PROBLEM REQUIREMENTS: Determine how many lines in the records below include the word "interstitial" and output that number alone.

RECORDED DATA START

Computed values

Fe5Co2Ni (space group Pm), neutral Fe vacancy (next to 6 Fe and 2 Ni), 32-atom cell
functional: DFT-PBEsol
electronic density of states near the Fermi level (within about 0.4 eV): 1.004 states/eV per atom
spin polarization near the Fermi level: -43.51 %
total magnetization of the cell: 65.33 μB
maximum local spin moment: 2.753 μB

Ni4RuSi10 (space group #12), palladium incorporated on the nickel sublattice (PdNi) (site 2 of 2), 1/12 substitution
functional: DFT-r2SCAN
electronic density of states near the Fermi level (within about 0.4 eV): 0.236 states/eV per atom

CuRh2 (space group #164)
functional: HSE12s
electronic density of states near the Fermi level (within about 0.4 eV): 0.814 states/eV per atom

Al4PtCa (space group #11), lead incorporated on the aluminum sublattice (PbAl) (4-fold site), 1/16 substitution
functional: WC
electronic density of states near the Fermi level (within about 0.4 eV): 0.313 states/eV per atom

GaIn3P2Sb2 (space group #6), cadmium incorporated on the indium sublattice (CdIn) (site 1 of 3), 1/12 substitution
functional: TM
electronic density of states near the Fermi level (within about 0.4 eV): 0.137 states/eV per atom

Ti5Mo3N4 (space group Pmm2), neutral Ti vacancy (site 2 of 5), 24-atom cell
functional: DFT-PBEsol
electronic density of states near the Fermi level (within about 0.4 eV): 0.626 states/eV per atom

Ir3Fe (space group #221), indium incorporated on the iridium sublattice (InIr), 1/24 substitution
functional: r²SCAN+rVV10
electronic density of states near the Fermi level (within about 0.4 eV): 0.845 states/eV per atom
spin polarization near the Fermi level: 20.33 %
maximum local spin moment: 3.299 μB

VTiO4 (space group #51)
functional: BEEF-vdW
electronic density of states near the Fermi level (within about 0.4 eV): 0.314 states/eV per atom
spin polarization near the Fermi level: 94.32 %
maximum local spin moment: 1.036 μB

A15 IrTi3 (space group #223), antimony incorporated on the titanium sublattice (SbTi), 1/24 substitution
functional: r²SCAN+SOC
electronic density of states near the Fermi level (within about 0.4 eV): 1.156 states/eV per atom

C15 NbCr2 (space group Fd-3m)
functional: DFT (LDA)
electronic density of states near the Fermi level (within about 0.4 eV): 1.171 states/eV per atom

OsPuB4 (space group #65)
functional: r²SCAN-L
remark: not the ground state
electronic density of states near the Fermi level (within about 0.4 eV): 0.482 states/eV per atom
spin polarization near the Fermi level: 52.31 %
maximum local spin moment: 4.487 μB

SnSc3CN (space group #164)
functional: SCAN+rVV10
remark: doubtful
electronic density of states near the Fermi level (within about 0.4 eV): 0.345 states/eV per atom

BiAuMgTe3 (space group #11)
functional: DFT-PBEsol
electronic density of states near the Fermi level (within about 0.4 eV): 0.232 states/eV per atom

Ta3TiMg3N8 (space group #166)
functional: DFT-HSE06
electronic density of states near the Fermi level (within about 0.4 eV): 0.146 states/eV per atom

Mo2Nb2CN3 (space group #156)
functional: DFT-r2SCAN
electronic density of states near the Fermi level (within about 0.4 eV): 0.399 states/eV per atom

IrYSi3 (space group #107), arsenic incorporated on the silicon sublattice (AsSi) (5-fold site), 1/15 substitution
functional: DFT-PBEsol
electronic density of states near the Fermi level (within about 0.4 eV): 0.309 states/eV per atom

W3Cr2Sc (space group #8)
functional: DFT-r2SCAN
electronic density of states near the Fermi level (within about 0.4 eV): 0.746 states/eV per atom
energy relative to the composition-weighted average of ScCr5 and ScW5 in their C2/m forms: -5.478 meV atom⁻¹

Ba4CaAl5Sn (space group P-6m2), neutral Ba vacancy (14-fold site), 33-atom cell
functional: DFT-HSE06
electronic density of states near the Fermi level (within about 0.4 eV): 0.371 states/eV per atom

WTaS3Se (space group #1), niobium incorporated on the tantalum sublattice (NbTa) (next to 6 S), 1/4 substitution
functional: BEEF-vdW
electronic density of states near the Fermi level (within about 0.4 eV): 0.465 states/eV per atom

AlGa4Cu3La2 (space group #115), neutral gallium vacancy defect (VGa) (site 2 of 3), 30 atoms/cell
functional: DFT-PBEsol
electronic density of states near the Fermi level (within about 0.4 eV): 0.528 states/eV per atom

D022 Al3V, silver incorporated on the vanadium sublattice (Ag_V), 1/9 substitution
functional: DFT-HSE06
electronic density of states near the Fermi level (within about 0.4 eV): 0.158 states/eV per atom

MgLaZn (space group P31m), Li substituting for Zn (next to 6 La and 3 Mg), 1 in 9
functional: MS0
electronic density of states near the Fermi level (within about 0.4 eV): 0.829 states/eV per atom

Al3ZnCa3Ge2 (space group #189), neutral aluminum antisite on the germanium site (AlGe), 27 atoms/cell
functional: WC
electronic density of states near the Fermi level (within about 0.4 eV): 0.319 states/eV per atom

ordered Ge3.5Si1.5C2 (space group #8), neutral interstitial germanium (Ge_i), 42 atoms/cell
functional: DFT-HSE06
electronic density of states near the Fermi level (within about 0.4 eV): 0.124 states/eV per atom

Pd2V (space group #12)
functional: DFT-r2SCAN
electronic density of states near the Fermi level (within about 0.4 eV): 0.805 states/eV per atom

Ti3HfCN3 (space group Amm2), neutral C interstitial, 32-atom cell
functional: r²SCAN+SOC
electronic density of states near the Fermi level (within about 0.4 eV): 0.334 states/eV per atom

Au8PdMg2 (space group #12)
functional: DFT-PBEsol
electronic density of states near the Fermi level (within about 0.4 eV): 0.280 states/eV per atom
modulus of rigidity (Hill average): 39.75 GPa
E_Hill: 109.5 GPa
ν_VRH: 0.377
polycrystalline P-wave velocity: 3.588 km/s
shear sound speed (polycrystalline): 1.593 km/s

TaZrS2Te2 (space group #156)
functional: optB88-vdW
electronic density of states near the Fermi level (within about 0.4 eV): 0.489 states/eV per atom

AlZn2Y3Mg3 (space group #157), neutral zinc vacancy defect (VZn), 27 atoms/cell
functional: DFT-r2SCAN
electronic density of states near the Fermi level (within about 0.4 eV): 0.655 states/eV per atom

MoN (space group Pm-3m)
functional: DFT-PBEsol
electronic density of states near the Fermi level (within about 0.4 eV): 0.359 states/eV per atom

A15 RhCr3
functional: HISS
electronic density of states near the Fermi level (within about 0.4 eV): 0.801 states/eV per atom

ordered Sn0.5Ge0.1875Si0.3125 (space group #6), arsenic incorporated on the silicon sublattice (AsSi) (site 3 of 5), 1/10 substitution
functional: DFT (LDA)
electronic density of states near the Fermi level (within about 0.4 eV): 0.143 states/eV per atom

RECORDED DATA END

REPLY TO THE TASK: 2